## Your task
Scan the records beneath this line for the line holding "When glassy Ga-Sb-Se" and the line holding "Tl0.99Na0.01BiTe2, 0.10 0.009 155", then transcribe exactly those two and all lines between.

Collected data
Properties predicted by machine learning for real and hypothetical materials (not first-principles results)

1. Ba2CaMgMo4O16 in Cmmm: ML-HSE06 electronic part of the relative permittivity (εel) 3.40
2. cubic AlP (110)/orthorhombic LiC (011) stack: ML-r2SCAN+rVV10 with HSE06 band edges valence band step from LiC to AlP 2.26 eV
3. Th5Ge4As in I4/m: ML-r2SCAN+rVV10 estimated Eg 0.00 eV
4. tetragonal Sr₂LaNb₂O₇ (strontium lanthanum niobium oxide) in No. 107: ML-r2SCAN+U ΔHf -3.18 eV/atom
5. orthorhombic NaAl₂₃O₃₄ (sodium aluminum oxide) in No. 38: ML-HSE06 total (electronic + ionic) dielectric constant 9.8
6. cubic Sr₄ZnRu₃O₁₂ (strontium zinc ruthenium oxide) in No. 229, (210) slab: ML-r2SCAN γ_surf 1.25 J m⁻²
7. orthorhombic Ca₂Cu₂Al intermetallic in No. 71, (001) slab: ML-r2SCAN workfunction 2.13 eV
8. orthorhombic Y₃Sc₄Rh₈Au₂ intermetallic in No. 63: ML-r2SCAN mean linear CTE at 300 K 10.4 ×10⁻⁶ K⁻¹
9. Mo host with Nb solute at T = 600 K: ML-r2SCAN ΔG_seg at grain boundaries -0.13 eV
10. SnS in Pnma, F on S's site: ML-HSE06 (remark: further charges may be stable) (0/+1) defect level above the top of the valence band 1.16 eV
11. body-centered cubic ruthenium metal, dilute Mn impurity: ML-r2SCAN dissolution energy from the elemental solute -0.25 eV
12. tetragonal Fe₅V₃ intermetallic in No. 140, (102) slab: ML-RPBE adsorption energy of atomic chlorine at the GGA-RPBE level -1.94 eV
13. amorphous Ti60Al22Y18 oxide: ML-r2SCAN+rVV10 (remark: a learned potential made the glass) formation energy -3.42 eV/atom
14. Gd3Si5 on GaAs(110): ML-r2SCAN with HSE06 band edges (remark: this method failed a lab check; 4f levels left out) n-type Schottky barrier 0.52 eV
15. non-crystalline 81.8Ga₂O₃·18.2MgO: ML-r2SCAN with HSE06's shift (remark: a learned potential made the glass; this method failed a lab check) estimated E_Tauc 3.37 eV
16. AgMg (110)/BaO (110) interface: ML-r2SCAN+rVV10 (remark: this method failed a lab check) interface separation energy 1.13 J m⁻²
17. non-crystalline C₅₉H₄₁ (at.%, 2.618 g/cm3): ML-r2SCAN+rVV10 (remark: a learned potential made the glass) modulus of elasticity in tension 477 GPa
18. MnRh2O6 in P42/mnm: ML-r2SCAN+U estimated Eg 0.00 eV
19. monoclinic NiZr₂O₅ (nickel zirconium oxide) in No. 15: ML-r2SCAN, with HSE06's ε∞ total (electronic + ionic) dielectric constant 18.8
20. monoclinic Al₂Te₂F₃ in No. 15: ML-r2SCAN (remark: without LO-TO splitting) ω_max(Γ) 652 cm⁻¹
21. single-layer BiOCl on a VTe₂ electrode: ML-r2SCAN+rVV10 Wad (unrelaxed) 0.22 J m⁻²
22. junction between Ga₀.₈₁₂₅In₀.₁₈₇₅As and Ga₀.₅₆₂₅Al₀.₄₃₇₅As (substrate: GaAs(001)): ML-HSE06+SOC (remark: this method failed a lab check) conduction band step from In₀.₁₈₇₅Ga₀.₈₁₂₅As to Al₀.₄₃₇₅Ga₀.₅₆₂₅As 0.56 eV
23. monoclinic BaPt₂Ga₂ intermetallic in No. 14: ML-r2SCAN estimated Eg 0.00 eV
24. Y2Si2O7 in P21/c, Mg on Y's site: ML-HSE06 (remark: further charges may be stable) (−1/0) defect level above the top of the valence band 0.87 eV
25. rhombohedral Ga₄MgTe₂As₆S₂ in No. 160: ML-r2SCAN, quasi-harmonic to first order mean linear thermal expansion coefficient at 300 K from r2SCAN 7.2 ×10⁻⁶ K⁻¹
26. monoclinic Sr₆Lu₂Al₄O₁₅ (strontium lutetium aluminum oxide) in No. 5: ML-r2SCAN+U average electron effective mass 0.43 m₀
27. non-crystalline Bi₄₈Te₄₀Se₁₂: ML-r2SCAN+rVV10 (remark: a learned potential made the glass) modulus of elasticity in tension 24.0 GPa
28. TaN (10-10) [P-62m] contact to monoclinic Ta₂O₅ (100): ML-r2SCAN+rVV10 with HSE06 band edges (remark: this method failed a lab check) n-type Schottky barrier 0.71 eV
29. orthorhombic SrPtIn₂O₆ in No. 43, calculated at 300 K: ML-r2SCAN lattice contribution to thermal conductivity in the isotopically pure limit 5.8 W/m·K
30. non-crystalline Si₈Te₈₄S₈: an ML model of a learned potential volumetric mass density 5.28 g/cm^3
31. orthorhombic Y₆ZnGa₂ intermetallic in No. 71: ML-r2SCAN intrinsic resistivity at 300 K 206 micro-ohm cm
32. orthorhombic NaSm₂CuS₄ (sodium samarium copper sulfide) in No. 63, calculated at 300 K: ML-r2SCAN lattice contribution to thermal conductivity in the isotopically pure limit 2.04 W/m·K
--
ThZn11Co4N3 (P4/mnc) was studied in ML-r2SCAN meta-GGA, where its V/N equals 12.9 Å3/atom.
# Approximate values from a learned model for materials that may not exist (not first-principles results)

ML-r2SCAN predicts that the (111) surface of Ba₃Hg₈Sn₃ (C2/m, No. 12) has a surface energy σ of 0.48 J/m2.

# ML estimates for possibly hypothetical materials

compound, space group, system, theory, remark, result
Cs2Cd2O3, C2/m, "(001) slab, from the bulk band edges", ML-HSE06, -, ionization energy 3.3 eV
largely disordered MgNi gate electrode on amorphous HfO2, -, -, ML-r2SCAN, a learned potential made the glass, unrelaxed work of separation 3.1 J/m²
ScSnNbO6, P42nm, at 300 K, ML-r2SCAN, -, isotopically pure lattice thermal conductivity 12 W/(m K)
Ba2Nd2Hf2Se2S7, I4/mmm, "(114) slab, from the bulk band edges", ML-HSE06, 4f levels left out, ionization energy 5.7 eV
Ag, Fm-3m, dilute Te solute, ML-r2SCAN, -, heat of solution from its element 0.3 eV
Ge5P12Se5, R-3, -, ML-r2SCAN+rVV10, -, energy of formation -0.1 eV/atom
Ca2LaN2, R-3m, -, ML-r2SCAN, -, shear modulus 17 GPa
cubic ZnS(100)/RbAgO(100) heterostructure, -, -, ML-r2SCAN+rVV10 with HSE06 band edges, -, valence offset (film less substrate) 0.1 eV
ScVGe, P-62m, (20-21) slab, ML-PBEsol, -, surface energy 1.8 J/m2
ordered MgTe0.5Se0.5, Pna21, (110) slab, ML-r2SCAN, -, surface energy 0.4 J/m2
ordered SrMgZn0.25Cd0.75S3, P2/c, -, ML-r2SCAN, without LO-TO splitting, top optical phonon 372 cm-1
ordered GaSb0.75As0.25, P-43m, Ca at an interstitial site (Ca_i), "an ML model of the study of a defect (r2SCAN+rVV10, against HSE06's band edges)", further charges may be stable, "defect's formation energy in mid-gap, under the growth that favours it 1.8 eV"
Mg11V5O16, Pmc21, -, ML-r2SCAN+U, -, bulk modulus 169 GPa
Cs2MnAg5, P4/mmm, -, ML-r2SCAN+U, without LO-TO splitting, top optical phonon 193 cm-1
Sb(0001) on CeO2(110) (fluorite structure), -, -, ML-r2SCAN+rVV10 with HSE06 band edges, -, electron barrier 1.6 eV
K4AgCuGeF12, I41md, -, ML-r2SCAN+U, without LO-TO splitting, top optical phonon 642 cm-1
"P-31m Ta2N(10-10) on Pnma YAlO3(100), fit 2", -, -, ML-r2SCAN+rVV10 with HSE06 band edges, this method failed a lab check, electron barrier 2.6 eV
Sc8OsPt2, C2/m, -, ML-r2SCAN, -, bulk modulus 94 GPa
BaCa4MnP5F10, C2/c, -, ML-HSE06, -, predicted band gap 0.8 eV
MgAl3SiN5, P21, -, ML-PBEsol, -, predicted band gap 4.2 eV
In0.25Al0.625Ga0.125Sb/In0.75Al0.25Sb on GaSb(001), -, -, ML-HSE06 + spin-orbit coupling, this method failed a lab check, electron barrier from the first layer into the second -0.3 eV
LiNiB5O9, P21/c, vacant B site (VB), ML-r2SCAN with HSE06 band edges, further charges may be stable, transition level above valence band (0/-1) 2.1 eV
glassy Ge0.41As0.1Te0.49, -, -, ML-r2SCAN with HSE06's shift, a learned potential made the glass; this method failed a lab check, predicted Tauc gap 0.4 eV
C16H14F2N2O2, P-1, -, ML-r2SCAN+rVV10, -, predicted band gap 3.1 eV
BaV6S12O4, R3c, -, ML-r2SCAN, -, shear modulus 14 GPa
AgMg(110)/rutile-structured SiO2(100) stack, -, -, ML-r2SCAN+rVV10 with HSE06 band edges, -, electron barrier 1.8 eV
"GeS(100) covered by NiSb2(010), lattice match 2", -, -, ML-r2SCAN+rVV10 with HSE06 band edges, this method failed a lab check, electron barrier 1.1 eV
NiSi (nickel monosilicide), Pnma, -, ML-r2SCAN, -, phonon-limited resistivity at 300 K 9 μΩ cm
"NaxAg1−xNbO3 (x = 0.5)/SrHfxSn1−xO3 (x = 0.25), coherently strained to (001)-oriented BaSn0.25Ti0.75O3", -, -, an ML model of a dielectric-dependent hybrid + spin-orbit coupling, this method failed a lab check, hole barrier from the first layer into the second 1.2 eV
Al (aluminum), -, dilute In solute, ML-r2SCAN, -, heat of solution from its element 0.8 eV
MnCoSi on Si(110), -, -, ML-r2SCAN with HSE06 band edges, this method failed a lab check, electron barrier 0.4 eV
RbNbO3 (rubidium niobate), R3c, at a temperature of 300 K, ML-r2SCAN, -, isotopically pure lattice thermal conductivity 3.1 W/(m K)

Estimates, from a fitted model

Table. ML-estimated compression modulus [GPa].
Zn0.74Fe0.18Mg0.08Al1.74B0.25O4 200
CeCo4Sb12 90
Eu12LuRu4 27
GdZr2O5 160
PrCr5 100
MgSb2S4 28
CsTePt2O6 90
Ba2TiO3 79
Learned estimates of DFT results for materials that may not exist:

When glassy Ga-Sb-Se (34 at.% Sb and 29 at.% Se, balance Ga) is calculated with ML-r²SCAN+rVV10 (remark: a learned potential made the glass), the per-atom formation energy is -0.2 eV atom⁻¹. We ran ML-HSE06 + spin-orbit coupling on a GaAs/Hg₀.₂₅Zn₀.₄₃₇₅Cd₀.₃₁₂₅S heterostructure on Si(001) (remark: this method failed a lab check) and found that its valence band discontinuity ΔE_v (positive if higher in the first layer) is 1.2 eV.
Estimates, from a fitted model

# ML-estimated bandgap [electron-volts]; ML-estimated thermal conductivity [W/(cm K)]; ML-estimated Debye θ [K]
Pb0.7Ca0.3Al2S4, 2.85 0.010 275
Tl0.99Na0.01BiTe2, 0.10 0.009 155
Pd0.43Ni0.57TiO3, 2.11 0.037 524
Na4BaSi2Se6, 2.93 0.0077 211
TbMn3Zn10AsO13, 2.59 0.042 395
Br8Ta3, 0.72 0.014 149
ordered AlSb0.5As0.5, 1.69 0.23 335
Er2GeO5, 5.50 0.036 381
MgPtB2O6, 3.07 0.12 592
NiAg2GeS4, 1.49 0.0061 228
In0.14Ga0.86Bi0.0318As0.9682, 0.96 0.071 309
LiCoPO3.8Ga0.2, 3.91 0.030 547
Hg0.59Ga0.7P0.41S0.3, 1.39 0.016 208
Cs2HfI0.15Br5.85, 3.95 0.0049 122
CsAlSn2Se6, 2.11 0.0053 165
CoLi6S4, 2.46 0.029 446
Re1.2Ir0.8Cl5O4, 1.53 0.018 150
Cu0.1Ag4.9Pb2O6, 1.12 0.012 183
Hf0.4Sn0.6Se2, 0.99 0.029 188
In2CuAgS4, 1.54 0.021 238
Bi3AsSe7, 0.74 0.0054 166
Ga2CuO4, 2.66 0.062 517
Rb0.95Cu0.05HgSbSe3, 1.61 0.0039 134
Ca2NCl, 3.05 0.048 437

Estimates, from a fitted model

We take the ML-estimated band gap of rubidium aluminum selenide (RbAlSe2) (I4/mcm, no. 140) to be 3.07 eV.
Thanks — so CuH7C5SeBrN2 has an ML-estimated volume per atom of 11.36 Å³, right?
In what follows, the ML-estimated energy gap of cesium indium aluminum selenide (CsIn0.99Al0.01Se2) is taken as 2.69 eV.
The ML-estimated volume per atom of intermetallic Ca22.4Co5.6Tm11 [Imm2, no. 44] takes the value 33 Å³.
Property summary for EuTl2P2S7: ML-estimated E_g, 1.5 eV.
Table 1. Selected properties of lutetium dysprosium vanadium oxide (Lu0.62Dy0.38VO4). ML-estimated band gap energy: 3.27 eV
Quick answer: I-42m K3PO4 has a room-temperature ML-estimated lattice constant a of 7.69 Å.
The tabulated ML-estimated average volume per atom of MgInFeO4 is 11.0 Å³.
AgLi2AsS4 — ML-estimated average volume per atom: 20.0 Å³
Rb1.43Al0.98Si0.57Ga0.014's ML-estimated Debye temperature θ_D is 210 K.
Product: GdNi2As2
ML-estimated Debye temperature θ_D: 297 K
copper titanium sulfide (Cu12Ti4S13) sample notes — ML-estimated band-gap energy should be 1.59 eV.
* * *
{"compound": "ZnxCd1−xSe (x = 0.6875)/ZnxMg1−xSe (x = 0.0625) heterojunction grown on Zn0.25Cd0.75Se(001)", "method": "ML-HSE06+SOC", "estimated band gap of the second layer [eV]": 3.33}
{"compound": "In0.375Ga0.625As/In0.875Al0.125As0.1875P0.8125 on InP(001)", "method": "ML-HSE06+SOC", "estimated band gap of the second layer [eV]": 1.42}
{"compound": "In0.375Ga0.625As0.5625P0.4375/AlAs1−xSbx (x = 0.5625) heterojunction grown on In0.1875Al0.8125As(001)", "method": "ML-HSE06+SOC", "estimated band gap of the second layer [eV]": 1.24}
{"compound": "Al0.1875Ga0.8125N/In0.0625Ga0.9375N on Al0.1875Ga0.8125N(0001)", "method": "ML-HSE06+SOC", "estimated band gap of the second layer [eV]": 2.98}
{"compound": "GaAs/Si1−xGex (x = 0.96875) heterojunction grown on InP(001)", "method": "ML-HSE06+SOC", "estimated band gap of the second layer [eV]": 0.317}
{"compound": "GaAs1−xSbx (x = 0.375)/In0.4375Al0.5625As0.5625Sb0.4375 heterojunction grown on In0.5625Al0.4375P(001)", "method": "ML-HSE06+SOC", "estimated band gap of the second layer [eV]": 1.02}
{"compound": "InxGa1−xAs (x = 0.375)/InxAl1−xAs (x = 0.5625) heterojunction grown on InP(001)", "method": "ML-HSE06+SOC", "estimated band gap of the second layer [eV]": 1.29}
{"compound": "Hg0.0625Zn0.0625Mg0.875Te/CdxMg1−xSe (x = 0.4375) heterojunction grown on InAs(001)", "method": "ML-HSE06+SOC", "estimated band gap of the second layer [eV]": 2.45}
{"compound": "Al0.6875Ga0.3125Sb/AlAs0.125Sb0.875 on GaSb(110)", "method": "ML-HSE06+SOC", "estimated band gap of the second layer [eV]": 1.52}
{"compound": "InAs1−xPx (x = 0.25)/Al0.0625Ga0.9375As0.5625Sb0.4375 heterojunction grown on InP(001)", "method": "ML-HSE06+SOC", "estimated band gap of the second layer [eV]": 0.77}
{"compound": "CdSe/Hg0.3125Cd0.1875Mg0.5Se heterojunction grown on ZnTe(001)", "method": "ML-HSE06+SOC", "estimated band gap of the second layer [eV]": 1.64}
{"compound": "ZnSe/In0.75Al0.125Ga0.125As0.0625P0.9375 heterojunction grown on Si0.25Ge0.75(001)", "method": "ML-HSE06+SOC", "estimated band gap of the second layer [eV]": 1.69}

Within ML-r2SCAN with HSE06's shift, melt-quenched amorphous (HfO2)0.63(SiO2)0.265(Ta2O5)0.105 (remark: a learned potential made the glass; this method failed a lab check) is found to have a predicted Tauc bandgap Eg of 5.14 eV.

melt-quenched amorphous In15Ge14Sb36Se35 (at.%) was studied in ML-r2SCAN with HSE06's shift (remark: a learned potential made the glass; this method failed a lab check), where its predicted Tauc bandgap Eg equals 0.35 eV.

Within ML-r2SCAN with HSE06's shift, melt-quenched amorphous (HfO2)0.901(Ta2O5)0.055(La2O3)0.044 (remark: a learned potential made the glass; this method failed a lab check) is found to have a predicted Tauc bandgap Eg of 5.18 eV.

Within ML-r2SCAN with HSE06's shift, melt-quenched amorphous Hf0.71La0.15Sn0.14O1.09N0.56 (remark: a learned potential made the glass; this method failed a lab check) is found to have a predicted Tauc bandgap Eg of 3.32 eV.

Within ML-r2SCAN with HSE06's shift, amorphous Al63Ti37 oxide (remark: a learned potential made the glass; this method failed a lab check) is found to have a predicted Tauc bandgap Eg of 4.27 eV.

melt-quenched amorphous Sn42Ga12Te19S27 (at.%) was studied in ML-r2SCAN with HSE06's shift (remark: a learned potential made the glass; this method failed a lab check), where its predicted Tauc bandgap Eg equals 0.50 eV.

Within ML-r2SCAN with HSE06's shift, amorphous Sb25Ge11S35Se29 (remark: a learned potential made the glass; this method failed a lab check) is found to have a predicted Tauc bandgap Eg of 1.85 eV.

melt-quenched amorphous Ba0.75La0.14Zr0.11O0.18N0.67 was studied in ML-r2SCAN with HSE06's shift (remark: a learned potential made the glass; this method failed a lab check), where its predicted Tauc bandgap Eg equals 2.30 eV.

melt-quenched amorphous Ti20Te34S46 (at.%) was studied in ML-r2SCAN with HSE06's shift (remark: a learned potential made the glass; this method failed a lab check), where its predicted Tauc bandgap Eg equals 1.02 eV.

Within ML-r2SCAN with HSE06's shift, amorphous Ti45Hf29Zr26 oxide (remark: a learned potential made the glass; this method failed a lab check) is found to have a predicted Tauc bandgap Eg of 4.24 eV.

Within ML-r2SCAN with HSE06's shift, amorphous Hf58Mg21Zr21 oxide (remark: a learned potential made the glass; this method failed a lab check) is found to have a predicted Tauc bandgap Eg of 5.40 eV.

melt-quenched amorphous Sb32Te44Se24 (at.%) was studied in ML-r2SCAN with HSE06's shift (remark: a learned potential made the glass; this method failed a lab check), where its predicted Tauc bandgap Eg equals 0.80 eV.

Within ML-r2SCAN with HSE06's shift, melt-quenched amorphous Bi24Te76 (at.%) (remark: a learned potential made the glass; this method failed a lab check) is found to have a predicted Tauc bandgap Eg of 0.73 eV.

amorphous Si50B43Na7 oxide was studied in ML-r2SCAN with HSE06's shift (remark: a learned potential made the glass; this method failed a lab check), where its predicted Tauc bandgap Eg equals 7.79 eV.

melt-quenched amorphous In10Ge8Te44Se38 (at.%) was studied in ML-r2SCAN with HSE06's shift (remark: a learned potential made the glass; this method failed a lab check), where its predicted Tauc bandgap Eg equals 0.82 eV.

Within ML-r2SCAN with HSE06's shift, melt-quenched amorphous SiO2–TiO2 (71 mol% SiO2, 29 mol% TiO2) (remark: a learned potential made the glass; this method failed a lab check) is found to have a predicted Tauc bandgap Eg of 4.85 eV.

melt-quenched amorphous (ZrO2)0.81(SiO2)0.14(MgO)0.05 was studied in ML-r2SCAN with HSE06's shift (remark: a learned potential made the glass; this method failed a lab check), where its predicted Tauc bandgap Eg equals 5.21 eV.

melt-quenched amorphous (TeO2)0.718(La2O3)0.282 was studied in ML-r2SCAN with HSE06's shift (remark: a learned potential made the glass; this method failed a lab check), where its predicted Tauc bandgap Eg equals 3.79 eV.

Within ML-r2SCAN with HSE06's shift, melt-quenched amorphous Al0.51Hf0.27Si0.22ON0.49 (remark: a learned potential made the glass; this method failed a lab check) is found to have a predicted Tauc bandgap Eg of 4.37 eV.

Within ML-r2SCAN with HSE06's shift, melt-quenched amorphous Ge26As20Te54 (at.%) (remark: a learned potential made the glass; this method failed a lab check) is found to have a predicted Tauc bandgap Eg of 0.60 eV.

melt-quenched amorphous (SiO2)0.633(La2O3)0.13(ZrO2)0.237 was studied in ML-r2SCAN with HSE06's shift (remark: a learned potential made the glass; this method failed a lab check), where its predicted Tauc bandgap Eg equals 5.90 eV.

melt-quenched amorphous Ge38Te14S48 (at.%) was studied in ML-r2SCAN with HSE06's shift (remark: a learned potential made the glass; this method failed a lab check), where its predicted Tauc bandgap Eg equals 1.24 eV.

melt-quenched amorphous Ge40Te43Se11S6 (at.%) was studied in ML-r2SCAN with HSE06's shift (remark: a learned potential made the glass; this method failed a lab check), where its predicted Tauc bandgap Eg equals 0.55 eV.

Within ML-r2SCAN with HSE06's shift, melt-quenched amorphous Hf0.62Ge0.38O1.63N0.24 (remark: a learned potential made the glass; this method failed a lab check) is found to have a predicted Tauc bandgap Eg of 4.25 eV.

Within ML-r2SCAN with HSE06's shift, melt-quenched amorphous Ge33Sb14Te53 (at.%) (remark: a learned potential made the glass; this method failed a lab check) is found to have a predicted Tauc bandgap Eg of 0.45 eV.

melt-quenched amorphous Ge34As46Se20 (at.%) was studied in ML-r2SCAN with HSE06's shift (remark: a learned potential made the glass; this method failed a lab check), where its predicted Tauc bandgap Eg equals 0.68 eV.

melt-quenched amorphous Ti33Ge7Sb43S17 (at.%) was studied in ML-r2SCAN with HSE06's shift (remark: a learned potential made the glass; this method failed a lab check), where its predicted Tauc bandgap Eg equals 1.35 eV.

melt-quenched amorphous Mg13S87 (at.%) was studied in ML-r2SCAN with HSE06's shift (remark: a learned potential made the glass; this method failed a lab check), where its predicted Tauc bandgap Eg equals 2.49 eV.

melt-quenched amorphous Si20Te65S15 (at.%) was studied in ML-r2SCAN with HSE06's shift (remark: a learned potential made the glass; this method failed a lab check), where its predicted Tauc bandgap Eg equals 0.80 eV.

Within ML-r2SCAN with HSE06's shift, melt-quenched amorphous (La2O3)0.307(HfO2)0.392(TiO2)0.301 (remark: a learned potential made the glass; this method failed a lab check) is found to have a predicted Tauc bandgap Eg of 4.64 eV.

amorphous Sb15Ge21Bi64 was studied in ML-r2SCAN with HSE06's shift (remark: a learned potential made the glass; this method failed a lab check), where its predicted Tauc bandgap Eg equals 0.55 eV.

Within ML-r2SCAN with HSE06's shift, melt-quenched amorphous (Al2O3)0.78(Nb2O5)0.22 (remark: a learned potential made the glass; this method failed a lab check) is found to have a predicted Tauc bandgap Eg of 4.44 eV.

## Exercise response
When glassy Ga-Sb-Se (34 at.% Sb and 29 at.% Se, balance Ga) is calculated with ML-r²SCAN+rVV10 (remark: a learned potential made the glass), the per-atom formation energy is -0.2 eV atom⁻¹. We ran ML-HSE06 + spin-orbit coupling on a GaAs/Hg₀.₂₅Zn₀.₄₃₇₅Cd₀.₃₁₂₅S heterostructure on Si(001) (remark: this method failed a lab check) and found that its valence band discontinuity ΔE_v (positive if higher in the first layer) is 1.2 eV.
Estimates, from a fitted model

# ML-estimated bandgap [electron-volts]; ML-estimated thermal conductivity [W/(cm K)]; ML-estimated Debye θ [K]
Pb0.7Ca0.3Al2S4, 2.85 0.010 275
Tl0.99Na0.01BiTe2, 0.10 0.009 155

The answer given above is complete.